→ **Problem to solve**: What is needed is a faithful copy of all the records.

→ **Material provided**:
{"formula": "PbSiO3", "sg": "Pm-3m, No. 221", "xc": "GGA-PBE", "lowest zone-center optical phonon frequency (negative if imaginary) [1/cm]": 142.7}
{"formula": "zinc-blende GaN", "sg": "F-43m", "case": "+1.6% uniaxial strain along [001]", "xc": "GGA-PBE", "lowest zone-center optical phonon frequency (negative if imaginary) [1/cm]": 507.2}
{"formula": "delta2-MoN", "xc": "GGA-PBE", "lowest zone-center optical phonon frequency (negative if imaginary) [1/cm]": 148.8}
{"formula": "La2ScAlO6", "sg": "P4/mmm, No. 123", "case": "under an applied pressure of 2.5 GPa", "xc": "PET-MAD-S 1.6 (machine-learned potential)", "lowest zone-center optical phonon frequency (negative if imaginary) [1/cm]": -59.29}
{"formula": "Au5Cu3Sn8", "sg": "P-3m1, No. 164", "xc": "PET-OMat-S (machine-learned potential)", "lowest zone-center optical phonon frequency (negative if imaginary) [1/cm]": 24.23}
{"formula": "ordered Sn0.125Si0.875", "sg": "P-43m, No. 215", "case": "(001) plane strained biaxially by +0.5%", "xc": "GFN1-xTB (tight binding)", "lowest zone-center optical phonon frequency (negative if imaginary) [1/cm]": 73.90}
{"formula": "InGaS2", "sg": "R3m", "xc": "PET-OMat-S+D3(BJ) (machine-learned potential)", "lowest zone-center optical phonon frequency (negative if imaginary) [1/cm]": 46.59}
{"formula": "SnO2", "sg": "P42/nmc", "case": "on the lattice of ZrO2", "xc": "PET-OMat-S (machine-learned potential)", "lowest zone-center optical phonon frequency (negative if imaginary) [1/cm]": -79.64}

→ **Result of the exercise**:
{"formula": "PbSiO3", "sg": "Pm-3m, No. 221", "xc": "GGA-PBE", "lowest zone-center optical phonon frequency (negative if imaginary) [1/cm]": 142.7}
{"formula": "zinc-blende GaN", "sg": "F-43m", "case": "+1.6% uniaxial strain along [001]", "xc": "GGA-PBE", "lowest zone-center optical phonon frequency (negative if imaginary) [1/cm]": 507.2}
{"formula": "delta2-MoN", "xc": "GGA-PBE", "lowest zone-center optical phonon frequency (negative if imaginary) [1/cm]": 148.8}
{"formula": "La2ScAlO6", "sg": "P4/mmm, No. 123", "case": "under an applied pressure of 2.5 GPa", "xc": "PET-MAD-S 1.6 (machine-learned potential)", "lowest zone-center optical phonon frequency (negative if imaginary) [1/cm]": -59.29}
{"formula": "Au5Cu3Sn8", "sg": "P-3m1, No. 164", "xc": "PET-OMat-S (machine-learned potential)", "lowest zone-center optical phonon frequency (negative if imaginary) [1/cm]": 24.23}
{"formula": "ordered Sn0.125Si0.875", "sg": "P-43m, No. 215", "case": "(001) plane strained biaxially by +0.5%", "xc": "GFN1-xTB (tight binding)", "lowest zone-center optical phonon frequency (negative if imaginary) [1/cm]": 73.90}
{"formula": "InGaS2", "sg": "R3m", "xc": "PET-OMat-S+D3(BJ) (machine-learned potential)", "lowest zone-center optical phonon frequency (negative if imaginary) [1/cm]": 46.59}
{"formula": "SnO2", "sg": "P42/nmc", "case": "on the lattice of ZrO2", "xc": "PET-OMat-S (machine-learned potential)", "lowest zone-center optical phonon frequency (negative if imaginary) [1/cm]": -79.64}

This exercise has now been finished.